--- The task ---
Count the lines in the data below that have "cell" in them, and reply with only that number.

---------- Stored data ----------

O -9.579 -1.276 2.546
As -12.103 2.422 2.608
O -9.458 3.941 2.628
O -10.074 -3.795 2.73
O -4.962 1.361 2.744
O -10.467 1.683 2.657
O -6.675 -0.829 3.614
Zr -3.351 0.24 3.732
Zr -8.339 0.171 3.806
Hf -5.544 2.831 4.135
Hf -5.526 -2.463 4.151
O -7.337 -3.353 4.494
O -7.298 1.81 4.484
O -9.208 -1.259 5.143
O -4.071 -1.266 5.187
O -4.442 1.32 5.338
O -8.934 4.041 5.317
O -6.279 -1.891 6.312
Hf -7.907 2.365 6.445
Zr -4.978 -0.052 6.773
O -6.801 0.797 7.085

A periodic cell (AsHf12O48Zr12, charge -2, atomic moments summing to 0.8 μB), relaxed in r2SCAN:
73
Lattice="-6.0065 5.1987 -5.2178 -6.0416 -5.2094 -5.2139 -3.3502 0.0228 10.493" pbc="T T T"
O -8.574 -0.92 -7.034
Zr -10.282 0.185 -6.718
Hf -7.474 -2.454 -6.323
Hf -7.353 2.789 -6.327
O -9.118 1.761 -6.064
O -10.939 -1.299 -5.314
O -6.404 1.336 -5.156
O -6.264 -3.949 -5.068
O -11.396 1.268 -5.072
O -8.187 -1.731 -4.396
O -8.121 3.472 -4.412
Hf -9.857 -2.853 -4.082
Hf -9.816 2.395 -4.123
Zr -12.068 -0.222 -3.689
Zr -6.888 -0.239 -3.717
O -8.652 0.87 -3.433
O -10.488 -1.363 -2.696
O -5.358 3.816 -2.714
O -5.469 -1.547 -2.62
O -5.884 1.348 -2.475
O -10.955 1.368 -2.474
O -5.871 -3.944 -2.438
O -7.661 -0.886 -1.762
O -12.721 -0.772 -1.769
O -2.471 -0.829 -1.781
O -7.642 4.313 -1.749
Zr -4.221 0.231 -1.606
Zr -9.356 0.202 -1.515
Zr -14.477 0.221 -1.43
Hf -6.469 2.791 -1.06
Hf -6.484 -2.424 -1.042
O -8.208 -3.475 -0.762
O -8.192 1.748 -0.789
O -3.028 1.607 -0.607
O -10.02 -1.304 -0.097
O -4.905 -1.275 -0.082
O -10.442 1.197 0.102
O -5.409 1.282 0.135
O -12.414 -1.605 0.715
O -7.228 -1.75 0.839
O -7.206 3.437 0.865
Hf -8.946 -2.798 1.122
Hf -8.942 2.36 1.129
Zr -11.168 -0.227 1.532
Zr -6.02 -0.236 1.531
Zr -0.91 -0.219 1.538
O -7.787 -4.34 1.804
O -12.97 0.773 1.842
O -7.776 0.834 1.801
O -2.62 0.892 1.886
O -9.621 -1.359 2.496
O -4.419 -1.348 2.529
O -9.487 3.81 2.586
O -10.102 1.341 2.737
O -9.994 -3.86 2.812
O -4.96 1.341 2.76
O -6.749 -0.933 3.425
Zr -8.482 0.219 3.754
Zr -3.358 0.222 3.752
Hf -5.589 2.851 4.137
Hf -5.553 -2.412 4.208
O -7.407 1.966 4.264
O -7.317 -3.419 4.452
O -9.329 -1.34 5.071
O -3.962 -1.256 5.156
O -9.158 3.969 5.172
O -4.482 1.32 5.369
O -6.012 -2.162 6.219
As -7.376 -0.093 6.163
Hf -8.051 2.45 6.314
Hf -8.013 -2.842 6.378
Zr -5.025 -0.163 6.841
O -6.527 1.585 7.454

A periodic cell (AsHf12O48Zr12, atomic moments summing to 0.7 μB), relaxed in r2SCAN:
73
Lattice="-6.0065 5.1987 -5.2178 -6.0416 -5.2094 -5.2139 -3.3502 0.0228 10.493" pbc="T T T"
O -8.587 -0.927 -7.023
Zr -10.281 0.205 -6.695
Hf -7.481 -2.458 -6.299
Hf -7.364 2.796 -6.294
O -9.094 1.732 -6.013
O -10.939 -1.303 -5.302
O -6.299 -3.999 -5.066
O -11.398 1.277 -5.068
O -6.334 1.274 -5.146
O -8.198 -1.733 -4.394
O -8.134 3.476 -4.408
Hf -4.773 -2.892 -4.112
Hf -9.831 2.382 -4.108
Hf -9.864 -2.847 -4.046
Zr -12.06 -0.233 -3.679
Zr -6.932 -0.248 -3.743
O -8.645 0.885 -3.412
O -10.473 -1.362 -2.679
O -5.323 -1.363 -2.744
O -5.363 3.834 -2.692
O -5.866 -3.865 -2.463
O -10.946 1.347 -2.458
O -5.812 1.324 -2.504
O -12.752 -0.881 -1.774
O -7.643 -0.895 -1.827
O -2.511 -0.875 -1.811
O -7.655 4.296 -1.745
Zr -9.349 0.217 -1.496
Zr -4.239 0.246 -1.484
Zr -14.454 0.196 -1.398
Hf -6.461 -2.372 -1.088
Hf -6.467 2.801 -1.05
Hf -11.573 -2.349 -1.033
O -8.14 -3.479 -0.754
O -8.172 1.718 -0.761
O -3.018 1.597 -0.585
O -4.89 -1.277 -0.086
O -10.034 -1.241 -0.089
O -10.505 1.285 0.135
O -5.397 1.279 0.147
O -7.241 -1.659 0.727
O -12.426 -1.646 0.78
O -7.218 3.464 0.837
Hf -8.869 -2.778 1.135
Hf -8.94 2.387 1.127
Zr -11.228 -0.206 1.52
Zr -6.033 -0.237 1.549
Zr -0.943 -0.236 1.555
O -7.746 -4.306 1.858
O -12.957 0.846 1.877
O -7.782 0.877 1.853
O -2.636 0.892 1.915
O -9.672 -1.352 2.483
O -4.46 -1.349 2.557
O -9.488 3.822 2.598
O -10.156 1.377 2.733
O -4.972 1.332 2.814
O -9.976 -3.843 2.852
O -6.912 -1.139 3.259
Zr -8.652 0.128 3.639
Zr -3.343 0.234 3.798
Hf -5.561 -2.43 4.175
O -7.301 1.808 4.45
O -7.273 -3.521 4.522
O -9.311 -1.398 5.104
O -4.006 -1.274 5.193
O -9.144 3.918 5.199
As -6.924 -0.004 5.422
O -4.356 1.384 5.43
O -6.346 -1.855 6.143
Hf -8.076 2.438 6.385
Zr -4.962 -0.1 6.922
O -6.608 1.348 7.423

A periodic cell (AsHf12O48Zr12, charge +2, atomic moments summing to 0.7 μB), relaxed in r2SCAN:
73
Lattice="-6.0065 5.1987 -5.2178 -6.0416 -5.2094 -5.2139 -3.3502 0.0228 10.493" pbc="T T T"
O -8.547 -0.871 -7.001
Zr -10.281 0.209 -6.694
Hf -7.445 -2.42 -6.281
Hf -7.383 2.806 -6.267
O -9.103 1.753 -6.018
O -10.938 -1.297 -5.305
O -6.302 -3.966 -5.076
O -11.404 1.27 -5.07
O -6.299 1.272 -5.131
O -8.162 -1.772 -4.382
O -8.111 3.444 -4.381
Hf -4.805 -2.886 -4.095
Hf -9.874 -2.829 -4.095
Hf -9.831 2.373 -4.104
Hf -4.772 2.489 -4.128
Zr -12.062 -0.233 -3.677
Zr -6.955 -0.24 -3.703
O -8.66 0.856 -3.412
O -10.469 -1.375 -2.688
O -5.319 -1.356 -2.731
O -5.349 3.863 -2.692
O -5.877 -3.848 -2.465
O -10.952 1.333 -2.469
O -5.787 1.35 -2.503
O -7.622 -0.874 -1.771
O -2.46 -0.841 -1.784
O -12.717 -0.827 -1.712
O -7.642 4.323 -1.74
Zr -9.355 0.192 -1.487
Zr -4.265 0.187 -1.474
Zr -14.423 0.232 -1.391
Hf -6.472 -2.391 -1.051
Hf -6.462 2.803 -1.059
O -8.19 -3.447 -0.766
O -8.185 1.732 -0.778
O -3.093 1.712 -0.794
O -10.038 -1.268 -0.066
O -4.892 -1.277 -0.078
O -10.513 1.276 0.136
O -5.401 1.258 0.143
O -12.391 -1.747 0.866
O -7.2 -1.731 0.855
O -7.194 3.434 0.855
Hf -8.9 -2.779 1.124
Hf -8.904 2.368 1.108
Zr -11.233 -0.217 1.531
Zr -6.016 -0.21 1.562
Zr -0.954 -0.218 1.554
O -7.799 -4.348 1.848
O -7.805 0.833 1.845
O -12.951 0.866 1.847
O -2.673 0.863 1.834
O -9.636 -1.343 2.518
O -4.462 -1.369 2.558
O -9.444 3.812 2.617
O -10.167 1.396 2.731
O -10.027 -3.834 2.834
O -4.969 1.339 2.795
O -6.785 -0.928 3.492
Zr -8.72 0.204 3.64
Zr -3.342 0.228 3.763
Hf -5.511 -2.476 4.156
Hf -5.538 2.844 4.17
O -7.312 1.824 4.414
O -7.28 -3.436 4.511
O -9.261 -1.341 5.144
O -4.005 -1.284 5.202
O -9.137 3.944 5.205
As -6.945 -0.066 5.403
O -4.424 1.312 5.414
O -6.35 -1.725 6.147
Zr -4.83 -0.173 6.948
O -6.799 0.92 7.06

A periodic cell (AsHf12O48Zr12, charge +4, atomic moments summing to 0.8 μB), relaxed in r2SCAN:
73
Lattice="-6.0065 5.1987 -5.2178 -6.0416 -5.2094 -5.2139 -3.3502 0.0228 10.493" pbc="T T T"
O -8.565 -0.865 -7.041
Zr -10.355 0.052 -6.679
Hf -7.448 -2.389 -6.342
O -9.023 1.74 -6.118
Hf -7.014 2.901 -6.032
O -10.936 -1.333 -5.283
O -6.369 -3.958 -5.155
O -11.333 1.259 -5.106
O -6.2 1.278 -5.116
O -8.124 -1.764 -4.423
O -8.066 3.481 -4.419
Hf -4.978 -2.804 -4.264
Hf -9.841 -2.835 -4.1
Hf -9.851 2.425 -4.105
Zr -12.038 -0.218 -3.667
Zr -6.978 -0.214 -3.687
O -8.654 0.907 -3.455
O -10.447 -1.36 -2.702
O -5.357 -1.368 -2.74
O -5.3 3.815 -2.657
O -5.838 -3.87 -2.506
O -5.793 1.332 -2.488
O -10.944 1.372 -2.49
O -2.489 -1.108 -1.853
O -7.628 -0.861 -1.782
O -12.704 -0.807 -1.711
O -7.623 4.323 -1.748
Zr -9.368 0.207 -1.506
Zr -4.3 0.212 -1.5
Zr -14.425 0.269 -1.488
Hf -6.476 -2.392 -1.067
Hf -6.479 2.776 -1.053
O -8.171 -3.456 -0.766
O -8.195 1.748 -0.772
O -3.072 1.685 -0.824
O -9.994 -1.286 -0.087
O -4.878 -1.285 -0.106
O -10.505 1.256 0.112
O -5.4 1.253 0.134
O -12.279 -1.779 0.893
O -7.189 -1.71 0.853
O -7.19 3.454 0.854
Hf -8.894 -2.774 1.109
Hf -8.91 2.463 1.074
Zr -11.097 -0.293 1.494
Zr -6.036 -0.187 1.551
Zr -0.903 -0.194 1.608
O -7.744 -4.296 1.833
O -12.913 0.862 1.782
O -2.629 0.876 1.831
O -7.934 0.874 1.913
O -4.463 -1.346 2.514
O -9.575 -1.28 2.556
O -10.556 1.711 2.637
As -12.259 2.439 2.637
O -9.45 3.928 2.623
O -10.074 -3.805 2.741
O -4.954 1.361 2.741
O -6.672 -0.822 3.584
Zr -3.34 0.243 3.729
Zr -8.342 0.164 3.805
Hf -5.54 2.829 4.143
Hf -5.526 -2.445 4.156
O -7.339 -3.345 4.464
O -7.29 1.801 4.473
O -9.194 -1.268 5.149
O -4.027 -1.26 5.169
O -4.442 1.311 5.342
O -8.956 4.022 5.299
O -6.242 -1.847 6.209
Hf -7.922 2.373 6.428
Zr -4.992 -0.084 6.771
O -6.807 0.809 7.078

A periodic cell (AsHf12O48Zr12, charge +5), relaxed in r2SCAN:
73
Lattice="-6.0065 5.1987 -5.2178 -6.0416 -5.2094 -5.2139 -3.3502 0.0228 10.493" pbc="T T T"
O -8.506 -0.895 -7.004
Zr -10.242 0.148 -6.724
Hf -7.372 -2.434 -6.264
Hf -7.338 2.806 -6.306
O -9.046 1.699 -6.037
O -10.962 -1.35 -5.31
O -6.301 -3.948 -5.088
O -11.39 1.222 -5.137
O -6.238 1.251 -5.1
O -8.066 3.433 -4.425
O -8.105 -1.731 -4.313
Hf -9.779 2.398 -4.21
Hf -9.778 -2.824 -4.12
Zr -12.197 -0.286 -3.772
Zr -6.883 -0.181 -3.7
O -8.689 0.874 -3.366
O -10.518 -1.36 -2.698
O -5.406 -1.387 -2.694
O -5.283 3.799 -2.713
O -11.169 1.455 -2.614
O -5.824 -3.913 -2.504
O -5.847 1.331 -2.487
O -2.531 -0.891 -1.798
O -12.74 -0.816 -1.773
Zr -9.807 0.321 -1.796
O -7.591 4.255 -1.731
O -7.573 -0.804 -1.52
Zr -4.233 0.195 -1.505
Zr -14.518 0.218 -1.424
Hf -6.347 -2.548 -1.102
Hf -6.39 2.774 -1.082
O -3.071 1.743 -0.775
O -8.137 -3.417 -0.716
O -8.198 1.416 -0.696
O -4.871 -1.33 -0.057
O -9.613 -0.954 0.048
As -7.978 -0.204 0.093
O -5.393 1.196 0.149
O -10.598 1.355 0.072
O -12.214 -1.754 0.78
O -7.277 3.343 0.812
O -7.201 -1.609 0.855
Hf -9.087 2.517 1.136
Hf -9.019 -2.902 1.216
Zr -0.885 -0.251 1.516
Zr -11.204 -0.161 1.619
O -7.816 0.695 1.6
Zr -5.66 -0.219 1.718
O -7.845 -4.365 1.798
O -2.627 0.834 1.842
O -12.903 0.867 1.842
O -9.56 -1.383 2.58
O -4.305 -1.403 2.604
O -9.587 3.871 2.572
O -9.999 1.353 2.733
O -10.113 -3.857 2.795
O -4.87 1.353 2.779
O -6.703 -0.772 3.452
Zr -8.532 0.129 3.777
Zr -3.224 0.246 3.801
Hf -5.707 2.746 4.126
Hf -5.668 -2.337 4.225
O -7.366 1.776 4.321
O -7.375 -3.396 4.435
O -9.162 -1.26 5.192
O -4.02 -1.227 5.194
O -9.094 3.926 5.17
O -4.465 1.384 5.364
O -6.372 -1.706 6.083
Hf -8.028 2.424 6.345
Hf -8.077 -2.81 6.363
Zr -5.19 -0.173 6.804
O -6.899 0.905 7.053

A periodic cell (AsHf12O48Zr12, charge +3), relaxed in r2SCAN:
73
Lattice="-6.0065 5.1987 -5.2178 -6.0416 -5.2094 -5.2139 -3.3502 0.0228 10.493" pbc="T T T"
O -8.493 -0.843 -6.97
Zr -10.25 0.224 -6.728
Hf -7.328 -2.381 -6.275
Hf -7.315 2.804 -6.288
O -9.068 1.784 -6.067
O -10.881 -1.266 -5.324
O -6.297 -3.947 -5.088
O -11.384 1.293 -5.092
O -6.249 1.287 -5.076
O -8.049 -1.739 -4.38
O -8.055 3.451 -4.396
Hf -9.738 2.4 -4.168
Hf -9.758 -2.777 -4.134
Hf -4.785 -2.837 -4.085
Zr -11.939 -0.293 -3.713
Zr -6.871 -0.196 -3.675
O -8.609 0.886 -3.395
O -10.425 -1.363 -2.697
O -5.311 -1.367 -2.704
O -5.316 3.861 -2.694
O -10.933 1.265 -2.555
O -5.853 -3.836 -2.481
O -5.804 1.366 -2.476
O -7.652 4.329 -1.764
O -7.609 -0.856 -1.714
O -12.745 -0.822 -1.747
O -2.433 -0.793 -1.717
Zr -9.297 0.243 -1.499
Zr -4.215 0.237 -1.494
Zr -14.521 0.155 -1.407
Hf -6.439 -2.392 -1.066
Hf -6.442 2.825 -1.09
O -8.204 -3.449 -0.759
O -3.008 1.781 -0.824
O -8.177 1.773 -0.73
O -10.022 -1.219 -0.06
O -4.928 -1.227 -0.136
O -5.318 1.36 0.099
O -10.442 1.338 0.285
O -12.299 -1.777 0.899
O -7.144 3.477 0.855
Hf -9.067 -2.768 1.033
O -7.154 -1.788 0.991
Hf -8.777 2.401 1.247
Zr -0.894 -0.225 1.54
Zr -5.935 -0.031 1.492
Zr -11.175 -0.23 1.639
O -12.925 0.841 1.796
O -7.729 0.859 1.833
O -2.636 0.869 1.81
O -7.65 -4.148 1.923
O -4.536 -1.371 2.386
O -9.539 -1.37 2.563
O -9.493 3.878 2.607
O -10.036 -3.834 2.75
O -4.928 1.389 2.735
Hf -6.487 -2.647 2.793
O -10.025 1.376 2.812
O -6.756 -0.772 3.472
Zr -3.343 0.246 3.685
Zr -8.475 0.252 3.795
Hf -5.585 2.851 4.17
O -7.431 -3.366 4.43
O -7.313 1.825 4.436
As -5.275 -2.371 4.937
O -9.093 -1.255 5.2
O -9.091 3.939 5.211
O -3.939 -1.233 5.298
O -4.496 1.289 5.342
O -6.216 -1.843 6.314
Hf -8.027 2.424 6.376
Zr -5.101 -0.076 6.917
O -6.882 0.843 7.034

A periodic cell (AsHf12O48Zr12, charge +3), relaxed in r2SCAN:
73
Lattice="-6.0065 5.1987 -5.2178 -6.0416 -5.2094 -5.2139 -3.3502 0.0228 10.493" pbc="T T T"
O -8.484 -0.825 -7.008
Zr -10.209 0.231 -6.732
O -9.062 1.765 -6.025
O -10.911 -1.264 -5.307
O -6.291 1.279 -5.186
O -6.287 -3.961 -5.143
O -11.408 1.259 -5.103
O -8.177 3.599 -4.488
O -8.131 -1.772 -4.436
Hf -9.907 -2.66 -4.081
Hf -9.908 2.307 -4.09
Zr -7.059 -0.236 -3.844
Zr -12.106 -0.191 -3.679
Zr -6.728 5.01 -3.604
O -8.683 0.874 -3.441
O -5.354 -1.303 -2.866
O -10.492 -1.287 -2.685
O -5.261 3.821 -2.709
O -5.879 1.365 -2.645
O -5.825 -3.797 -2.513
O -10.971 1.369 -2.476
As -4.559 0.211 -2.305
O -7.619 -0.867 -1.851
O -12.785 -0.837 -1.752
O -2.379 -0.828 -1.797
O -7.58 4.332 -1.8
Zr -14.513 0.234 -1.51
Zr -9.358 0.223 -1.482
Hf -6.526 -2.381 -1.064
Hf -6.43 2.815 -1.034
O -8.209 -3.458 -0.843
O -8.125 1.726 -0.803
O -3.023 1.811 -0.84
Zr -3.314 -0.067 -0.154
O -10.03 -1.272 -0.104
O -4.91 -1.366 -0.044
O -10.481 1.292 0.11
O -5.273 1.26 0.227
O -7.247 -1.735 0.801
O -7.176 3.447 0.814
O -12.321 -1.779 0.855
Hf -8.976 -2.793 1.086
Hf -8.91 2.381 1.084
Zr -11.149 -0.2 1.525
Zr -6.096 -0.207 1.558
O -2.65 0.833 1.654
O -7.815 -4.321 1.791
O -12.927 0.839 1.793
O -7.781 0.864 1.803
O -9.568 -1.344 2.495
O -4.423 -1.331 2.492
O -9.518 3.839 2.503
O -10.112 -3.842 2.719
O -10.075 1.357 2.706
O -4.876 1.404 2.763
O -6.723 -0.829 3.484
Zr -8.485 0.219 3.721
Zr -3.356 0.215 3.709
Hf -10.696 -2.368 4.123
Hf -10.65 2.755 4.119
Hf -5.564 2.838 4.136
Hf -5.569 -2.378 4.154
O -7.312 -3.423 4.404
O -7.329 1.824 4.359
O -9.159 -1.271 5.101
O -3.973 -1.265 5.113
O -9.143 3.94 5.165
O -4.485 1.27 5.337
O -6.28 -1.766 6.089
Hf -8.041 2.511 6.201
Hf -8.013 -2.818 6.259
Zr -5.036 -0.231 6.713
O -6.978 0.77 6.811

----------

--- Written response ---
7